PROBLEM DETAILS:
Each entry that follows should be retyped exactly.

RECORDED DATA:
Relaxed surfaces of TiSi2 (Cmcm)

Miller indices refer to the conventional cell with roughly a = 3.5 Å, b = 13.5 Å, c = 3.6 Å. A slab's termination, or an adsorbate's site, needn't be the most stable one. Unless it was free, the lattice is the bulk crystal's, which may come from another functional.

A (131) slab with Cl added as an adsorbate (ClSi32Ti16), relaxed in r2SCAN with the first 24 atoms held:
49
Lattice="3.7186 7.7313 0 -6.3122 7.7313 0 0 0 21.6012" pbc="T T F"
Si -1.935 2.872 5.944
Si -3.232 10.603 5.944
Si -0.618 0.922 6.208
Si -3.172 5.698 6.215
Si -0.654 5.676 6.218
Si 1.844 5.698 6.215
Si -1.915 8.653 6.208
Si -1.951 13.408 6.218
Ti -4.408 8.087 6.27
Ti 0.607 8.087 6.27
Ti 0.589 3.327 6.486
Ti -0.708 11.058 6.486
Si 0.605 1.521 8.266
Ti -1.918 6.852 8.339
Ti 3.098 6.852 8.339
Si -0.692 9.252 8.266
Si -3.156 4.489 8.426
Si 1.86 4.489 8.426
Si -0.639 4.5 8.451
Ti -3.171 9.853 8.53
Ti 1.845 9.853 8.53
Si -1.936 12.232 8.451
Si -4.422 7.274 8.621
Si 0.593 7.274 8.621
Si -3.196 8.158 10.515
Si 1.828 8.186 10.481
Si -0.659 3.229 10.644
Ti -4.42 5.599 10.569
Ti 0.581 5.608 10.56
Si -4.452 10.983 10.633
Si -1.95 10.97 10.608
Si 0.568 10.969 10.663
Si -1.911 6.18 10.841
Ti -5.686 8.617 10.797
Ti -0.689 8.614 10.777
Si -3.196 13.936 10.814
Ti -1.875 4.381 12.608
Ti -3.178 12.142 12.61
Si -0.638 6.762 12.81
Ti 1.834 7.38 12.836
Si -4.434 9.862 12.816
Si -1.908 9.875 12.799
Si -1.949 14.458 12.82
Si -0.641 2.075 12.878
Si 0.596 9.754 12.879
Ti -3.172 7.443 13.074
Si -0.653 12.444 13.11
Si 0.651 4.838 13.168
Cl -3.065 7.635 15.306

A (131) slab with Cl added as an adsorbate (ClSi32Ti16), relaxed in r2SCAN with the first 24 atoms held:
49
Lattice="3.7186 7.7313 0 -6.3122 7.7313 0 0 0 21.6012" pbc="T T F"
Si -1.935 2.872 5.944
Si -3.232 10.603 5.944
Si -0.618 0.922 6.208
Si -3.172 5.698 6.215
Si -0.654 5.676 6.218
Si 1.844 5.698 6.215
Si -1.915 8.653 6.208
Si -1.951 13.408 6.218
Ti -4.408 8.087 6.27
Ti 0.607 8.087 6.27
Ti 0.589 3.327 6.486
Ti -0.708 11.058 6.486
Si 0.605 1.521 8.266
Ti -1.918 6.852 8.339
Ti 3.098 6.852 8.339
Si -0.692 9.252 8.266
Si -3.156 4.489 8.426
Si 1.86 4.489 8.426
Si -0.639 4.5 8.451
Ti -3.171 9.853 8.53
Ti 1.845 9.853 8.53
Si -1.936 12.232 8.451
Si -4.422 7.274 8.621
Si 0.593 7.274 8.621
Si -3.193 8.192 10.474
Si 1.82 8.179 10.493
Si -0.658 3.229 10.647
Ti -4.438 5.612 10.57
Ti 0.598 5.605 10.581
Si -4.427 10.962 10.634
Ti -5.691 8.633 10.733
Si -1.939 10.969 10.653
Si 0.559 10.97 10.66
Si -1.91 6.211 10.847
Ti -0.685 8.61 10.76
Si -3.2 13.953 10.867
Ti -1.973 4.384 12.619
Ti -3.227 12.143 12.639
Si -0.66 6.722 12.836
Ti -3.181 7.414 12.836
Si -1.936 14.655 12.838
Si -0.652 2.002 12.916
Si 0.512 4.377 12.915
Ti 1.839 7.423 12.903
Si -4.462 9.73 12.88
Si -1.955 9.828 12.882
Si 0.558 9.772 12.879
Si -0.696 12.689 13.193
Cl 1.932 5.609 14.649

EXERCISE RESPONSE:
Relaxed surfaces of TiSi2 (Cmcm)

Miller indices refer to the conventional cell with roughly a = 3.5 Å, b = 13.5 Å, c = 3.6 Å. A slab's termination, or an adsorbate's site, needn't be the most stable one. Unless it was free, the lattice is the bulk crystal's, which may come from another functional.

A (131) slab with Cl added as an adsorbate (ClSi32Ti16), relaxed in r2SCAN with the first 24 atoms held:
49
Lattice="3.7186 7.7313 0 -6.3122 7.7313 0 0 0 21.6012" pbc="T T F"
Si -1.935 2.872 5.944
Si -3.232 10.603 5.944
Si -0.618 0.922 6.208
Si -3.172 5.698 6.215
Si -0.654 5.676 6.218
Si 1.844 5.698 6.215
Si -1.915 8.653 6.208
Si -1.951 13.408 6.218
Ti -4.408 8.087 6.27
Ti 0.607 8.087 6.27
Ti 0.589 3.327 6.486
Ti -0.708 11.058 6.486
Si 0.605 1.521 8.266
Ti -1.918 6.852 8.339
Ti 3.098 6.852 8.339
Si -0.692 9.252 8.266
Si -3.156 4.489 8.426
Si 1.86 4.489 8.426
Si -0.639 4.5 8.451
Ti -3.171 9.853 8.53
Ti 1.845 9.853 8.53
Si -1.936 12.232 8.451
Si -4.422 7.274 8.621
Si 0.593 7.274 8.621
Si -3.196 8.158 10.515
Si 1.828 8.186 10.481
Si -0.659 3.229 10.644
Ti -4.42 5.599 10.569
Ti 0.581 5.608 10.56
Si -4.452 10.983 10.633
Si -1.95 10.97 10.608
Si 0.568 10.969 10.663
Si -1.911 6.18 10.841
Ti -5.686 8.617 10.797
Ti -0.689 8.614 10.777
Si -3.196 13.936 10.814
Ti -1.875 4.381 12.608
Ti -3.178 12.142 12.61
Si -0.638 6.762 12.81
Ti 1.834 7.38 12.836
Si -4.434 9.862 12.816
Si -1.908 9.875 12.799
Si -1.949 14.458 12.82
Si -0.641 2.075 12.878
Si 0.596 9.754 12.879
Ti -3.172 7.443 13.074
Si -0.653 12.444 13.11
Si 0.651 4.838 13.168
Cl -3.065 7.635 15.306

A (131) slab with Cl added as an adsorbate (ClSi32Ti16), relaxed in r2SCAN with the first 24 atoms held:
49
Lattice="3.7186 7.7313 0 -6.3122 7.7313 0 0 0 21.6012" pbc="T T F"
Si -1.935 2.872 5.944
Si -3.232 10.603 5.944
Si -0.618 0.922 6.208
Si -3.172 5.698 6.215
Si -0.654 5.676 6.218
Si 1.844 5.698 6.215
Si -1.915 8.653 6.208
Si -1.951 13.408 6.218
Ti -4.408 8.087 6.27
Ti 0.607 8.087 6.27
Ti 0.589 3.327 6.486
Ti -0.708 11.058 6.486
Si 0.605 1.521 8.266
Ti -1.918 6.852 8.339
Ti 3.098 6.852 8.339
Si -0.692 9.252 8.266
Si -3.156 4.489 8.426
Si 1.86 4.489 8.426
Si -0.639 4.5 8.451
Ti -3.171 9.853 8.53
Ti 1.845 9.853 8.53
Si -1.936 12.232 8.451
Si -4.422 7.274 8.621
Si 0.593 7.274 8.621
Si -3.193 8.192 10.474
Si 1.82 8.179 10.493
Si -0.658 3.229 10.647
Ti -4.438 5.612 10.57
Ti 0.598 5.605 10.581
Si -4.427 10.962 10.634
Ti -5.691 8.633 10.733
Si -1.939 10.969 10.653
Si 0.559 10.97 10.66
Si -1.91 6.211 10.847
Ti -0.685 8.61 10.76
Si -3.2 13.953 10.867
Ti -1.973 4.384 12.619
Ti -3.227 12.143 12.639
Si -0.66 6.722 12.836
Ti -3.181 7.414 12.836
Si -1.936 14.655 12.838
Si -0.652 2.002 12.916
Si 0.512 4.377 12.915
Ti 1.839 7.423 12.903
Si -4.462 9.73 12.88
Si -1.955 9.828 12.882
Si 0.558 9.772 12.879
Si -0.696 12.689 13.193
Cl 1.932 5.609 14.649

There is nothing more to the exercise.